- What is required
Where does "directional" appear in the data? Return each line that holds it.

--- START ---

DFT results

We ran r²SCAN on TiIn2Sn (Cmce) and found that its average volume per atom is 25.5 A^3/atom.

We ran r²SCAN on BaCa2O3 (P-3m1, no. 164) and found that its formation energy from the elements is -2.98 eV atom⁻¹.

When BaAu2NbS4 (P-1, no. 2) is calculated with r²SCAN, the volumetric mass density is 6.01 g/cc, the decomposition energy (negative if stable) is 112 meV per atom and the cohesive energy per atom is 4.43 eV atom⁻¹.

When MgGeO2(OH)2 (P21) is calculated with r²SCAN+rVV10, the magnetic moment per atom is 0.00 μB/atom.

We ran the RPA on formation and cohesion (on r²SCAN's orbitals) on Cu2AtI (I-42d, no. 122) and found that its energy of formation from the elements within the RPA is -0.23 eV atom⁻¹ and its RPA atomization energy per atom is 2.47 eV atom⁻¹.

When Ti4Mn3Al (P4/mmm) (double counting: fixed, bands: pbesol, kelvin: 600) is calculated with PBEsol+DMFT at 600 K with a fixed double counting, paramagnetic, the theoretical paramagnetic-phase band gap from dynamical mean-field theory is 0.0 eV, the DMFT mass enhancement is 1.58, the linear specific-heat coefficient γ (DMFT, per f.u.) is 26.3 mJ/(mol K²), the largest screened local moment along one axis from paramagnetic DMFT is 1.16 Bohr magnetons and the largest single-axis instantaneous local moment from dynamical mean-field theory is 2.29 Bohr magnetons.

When LaGeNbSe5 (P1, no. 1) is calculated with r²SCAN+rVV10, the average volume per atom is 25.7 A^3/atom.

When W2Mn (P4/nmm, no. 129) is calculated with r²SCAN, the theoretical energy band gap is 0.00 eV.

We ran HSE06 on GeTcO4 (P2_1/c, no. 14) and found that its theoretical energy band gap is 2.54 eV.

When Th3IrH4O4 (Amm2, no. 38) is calculated with r²SCAN+rVV10, the formation energy from the elements is -2.36 eV atom⁻¹.

We ran r²SCAN on a (01-12)-oriented PaSc3OsPt3Sb4 surface (R3m, no. 160) and found that its surface formation energy is 1.24 J/m².

When PtIn2GeS5 (P-1, no. 2) is calculated with r²SCAN+rVV10, the average volume per atom is 20.9 A^3/atom.

We ran r²SCAN on Ti4CoIr (I4_1md, no. 109) and found that its magnetic moment per atom is 0.00 μB/atom.

When SrInAlO4 (P2_12_12_1, no. 19) is calculated with r²SCAN+rVV10, the magnetic moment per atom is 0.00 μB/atom.

We ran r²SCAN+rVV10 on a (121)-oriented Li3GaBi2 surface (Ibam, no. 72) and found that its surface formation energy is 0.37 J/m².

When AgCo2O4 (C2/m, no. 12) is calculated with HSE06 (remark: the magnetic order is undecided), the maximum magnetic moment on an individual atom is 0.58 Bohr magnetons, the spontaneous magnetization is 0.17 T and the energy by which FM order is favored over the best competing order is 0.0 meV per magnetic atom.

We ran r²SCAN on Co4RhPt (C2, no. 5) and found that its formation energy from the elements is -0.03 eV atom⁻¹.

When AgF2 (I2_12_12_1, no. 24) is calculated with r²SCAN, the largest altermagnetic band splitting is 0.25 eV, the average altermagnetic (AM) splitting of opposite-spin bands is 0.078 eV and the E(lowest non-altermagnetic order) − E(lowest altermagnetic order) is 4.2 meV per magnetic atom.

When WFe3C (P4/mmm, no. 123) is calculated with r²SCAN with spin-orbit coupling in second variation, the orbital moment mL of the most magnetic atom calculated with r²SCAN is 0.059 Bohr magnetons.

We ran r²SCAN+rVV10 on MnAuNbS4 (I222, no. 23) and found that its volumetric mass density is 4.70 g/cc, its decomposition energy (negative if stable) is 184 meV per atom and its cohesive energy per atom is 4.47 eV atom⁻¹.

We ran r²SCAN on Sr2ZnGeS5 (P21/c) and found that its volumetric mass density is 3.63 g/cc, its decomposition energy (negative if stable) is 33 meV per atom and its cohesive energy per atom is 4.09 eV atom⁻¹.

When FeWO3F3 (R3, no. 146) is calculated with r²SCAN+U+rVV10, the average volume per atom is 12.7 A^3/atom.

When RhVS3 (R3c) is calculated with r²SCAN+rVV10, the maximum magnetic moment on an individual atom is 1.61 Bohr magnetons, the spontaneous magnetization is 0.28 T, the magnitude of the spin polarization at the Fermi level is 100 % and the energy by which FM order is favored over the best competing order is 15 meV per magnetic atom.

When LiSnPS (Pca21) is calculated with G₀W₀@r²SCAN, before the exciton, the theoretical Eg (G0W0, no excitonic correction) is 3.02 eV.

When CoRhGe (Cmcm) is calculated with r²SCAN, the average volume per atom is 13.1 A^3/atom.

When La2Mo2O9 (P1, no. 1) is calculated with HSE06, the theoretical minimum direct energy gap is 4.15 eV.

We ran r²SCAN on V2CuSn (P4mm, no. 99) and found that its theoretical energy band gap is 0.00 eV.

We ran r²SCAN+U on CuCoB2O5 (P21/c) and found that its theoretical minimum direct energy gap is 1.63 eV.

When GaNbMoO7 (P3m1, no. 156) is calculated with r²SCAN+rVV10, the formation energy from the elements is -2.20 eV atom⁻¹.

We ran r²SCAN+rVV10 on In2SnO2 (P3m1, no. 156) and found that its volumetric mass density is 6.95 g/cc, its decomposition energy (negative if stable) is 90 meV per atom, its cohesive energy per atom is 4.07 eV atom⁻¹ and its density of states at the Fermi level is 0.20 per eV per atom.

We ran PBEsol on BaNiN (P4_2/mmc, no. 131) and found that its magnetic moment per atom is 0.00 μB/atom.

We ran r²SCAN+U on FeVO3 (P-1, no. 2) and found that its average volume per atom is 11.1 A^3/atom.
DFT results

formula	symmetry	case	method	remark	result
Al6C3N2	R-3m, #166	platinum substitutional on aluminum (PtAl) (next to 1 C and 3 N), 1/24 substitution	ωB97X	doubtful	computed largest eigenvalue gap in the neighborhood of the Fermi level 0.373 eV; computed electronic gap between occupied and empty levels 0.000 eV; net spin magnetisation per cell 0.500 μ_B; maximum spin magnetic moment on a single atom 0.291 μ_B
Cu2HgSiS4	I-42m, #121	-	DFT (PBEsol)	-	harmonic mean of the directional hole effective masses 0.332 mₑ; modulus of rigidity (Hill average) 30.22 GPa; E_VRH 81.02 GPa; c11 112.1 GPa; c12 74.74 GPa; c13 71.02 GPa
praseodymium tetraboride	P4/mbm, #127	(100)-oriented surface, t_film = 3.6 Å	r2SCAN+SOC	-	net magnetic moment μ 0.42 μB/atom
RbAgS3	-	(001) film, thickness: approx. 10 Å, indexing: ordered cell, substitution: Se for outermost S	DFT (PBEsol)	-	computed band gap 1.36 eV
Cd3ZnS2Se2	Amm2, #38	(010)-oriented surface, t_film = 5.3 Å	DFT-LDA	doubtful: it includes the strain energy of another functional's geometry	surface energy γ 0.68 J/m²
γ-trititanium pentaoxide	-	boron substitutional on oxygen (BO) (site 1 of 3), 1/20 substitution	HSE06 hybrid DFT	doubtful: the cell isn't fully relaxed	D(E) averaged from about 0.4 eV below to about 0.4 eV above EF 0.144 states/eV per atom
Li2CO3	P63/mcm	neutral O interstitial, 36-atom cell, from the pure elements	BLYP	doubtful: it includes the strain energy of another functional's geometry	energy of formation 3.28 eV
MgFeO2	P4/mmm	-	SevenNet-l3i5 (machine-learned potential)	-	formation energy referenced to the Fm-3m phases of FeO and MgO 91.28 meV per atom
Cu2SiSe3	Imm2, #44	-	DFT (PBEsol)	-	min. optical phonon freq. at Γ (imag. as negative) 51.74 cm^-1
NbVMo2	Fm-3m, #225	(110)-oriented surface, t_film = 6.6 Å	HISS+SOC	-	workfunction 4.77 eV
Ba5Bi3	P6_3/mcm, #193	tellurium substitutional on bismuth (TeBi), 1/12 substitution	DFT (PBEsol)	-	D(E) averaged from about 0.4 eV below to about 0.4 eV above EF 0.604 states/eV per atom
Pt2Te	C2/m, #12	lead substitutional on platinum (PbPt) (8-fold site), 1/24 substitution	PET-OMAD-S (machine-learned potential)	-	substitutional energy 0.51 eV
CuZn8	I4/mmm, #139	magnesium substitutional on zinc (MgZn) (next to 2 Cu and 10 Zn), 1/24 substitution	HSE06 hybrid DFT	-	substitutional energy -0.10 eV
Ni5SiAs	P4/mmm, #123	-	DFT (PBEsol)	-	average volume per atom 11.5 Å³ per atom
CsPrS2	R-3m	(11-20) surface, 4.2 Å film	DFT (PBEsol)	-	maximum spin magnetic moment on a single atom 1.954 μ_B
Sr2Zn7Al	C222, #21	barium substitutional on strontium (BaSr), 1/6 substitution	DFT (PBEsol)	-	D(E) averaged from about 0.4 eV below to about 0.4 eV above EF 0.487 states/eV per atom
wolframite-type scandium orthotantalate	-	cerium substitutional on scandium (CeSc), 1/4 substitution	PET-OMat-S (machine-learned potential)	-	substitutional energy 0.60 eV
LaY2Fe8Ni	R3m, #160	-	MACE-MPA-0 (machine-learned potential)	-	average volume per atom 15.9 Å³ per atom
Nb2W3Mo4	P-3m1, #164	-	r2SCAN+SOC	-	computed band gap 0.00 eV
In2Se5	I4/m, #87	neutral selenium-site vacancy (VSe) (3-fold site), 28-atom simulation cell	DFT (PBEsol)	-	computed largest eigenvalue gap in the neighborhood of the Fermi level 0.888 eV; computed electronic gap between occupied and empty levels 0.888 eV
Zr2PdAu	P4/mmm, #123	copper substitutional on gold (CuAu), 1/8 substitution	DFT (PBEsol)	-	substitutional energy 0.94 eV
SrLaCuSe3	P2_1/m, #11	(010)-oriented surface, t_film = 10.3 Å	optB88-vdW	-	electron affinity χ 3.76 eV
Mo6BiSe8	R-3, #148	phosphorus substitutional on selenium (PSe) (4-fold site), 1/16 substitution	HSE06 hybrid DFT	doubtful: the cells may differ in a second way, such as a distortion that only some of them made, so their differences needn't come from the stated change	D(E) averaged from about 0.4 eV below to about 0.4 eV above EF 0.329 states/eV per atom
La8IrRuZn6	Cmmm, #65	-	r2SCAN meta-GGA	-	D(E) averaged from about 0.4 eV below to about 0.4 eV above EF 0.708 states/eV per atom; formation energy referenced to the I4/mmm phases of La4RuZn3 and La4IrZn3 -0.611 meV per atom
Ag4Cd2SiGeS4Se4	Amm2, #38	-	B3LYP	-	computed band gap 1.65 eV
La2PtSi2	C2/m, #12	neutral platinum-site vacancy (VPt), supercell size: 30 atoms, reference: pure elements	r2SCAN meta-GGA	-	energy of formation 2.97 eV
MnFe2Al	I4/mmm, #139	cadmium substitutional on aluminum (CdAl), 1/8 substitution	DFT (PBEsol)	doubtful: the moment doesn't fit the electron count, so bands are partly filled on this k-mesh	computed electronic gap between occupied and empty levels 0.000 eV
LaRhAl5	P4/mmm, #123	-	HSE06 hybrid DFT	-	D(E) averaged from about 0.4 eV below to about 0.4 eV above EF 0.228 states/eV per atom
WP4	C2/c, #15	(001)-oriented surface, t_film = 8.1 Å	HSE06 hybrid DFT	-	computed band gap 0.00 eV
TaNbO5	C2, #5	nitrogen substitutional on oxygen (NO) (site 2 of 6), N doping level: 5%	SCAN0	-	computed electronic gap between occupied and empty levels 2.934 eV; net spin magnetisation per cell 1 μ_B; maximum spin magnetic moment on a single atom 0.585 μ_B
SnPt4Se10	P-3m1, #164	neutral selenium-site vacancy (VSe) (site 4 of 5), supercell size: 45 atoms, reference: pure elements	HSE06+D3(BJ)	doubtful: it includes the strain energy of another functional's geometry	energy of formation 2.66 eV
Ag2AlGaS4	C2/m, #12	-	r2SCAN meta-GGA	doubtful	harmonic mean of the directional hole effective masses 0.606 mₑ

--- END ---

- Exercise output
Cu2HgSiS4	I-42m, #121	-	DFT (PBEsol)	-	harmonic mean of the directional hole effective masses 0.332 mₑ; modulus of rigidity (Hill average) 30.22 GPa; E_VRH 81.02 GPa; c11 112.1 GPa; c12 74.74 GPa; c13 71.02 GPa
Ag2AlGaS4	C2/m, #12	-	r2SCAN meta-GGA	doubtful	harmonic mean of the directional hole effective masses 0.606 mₑ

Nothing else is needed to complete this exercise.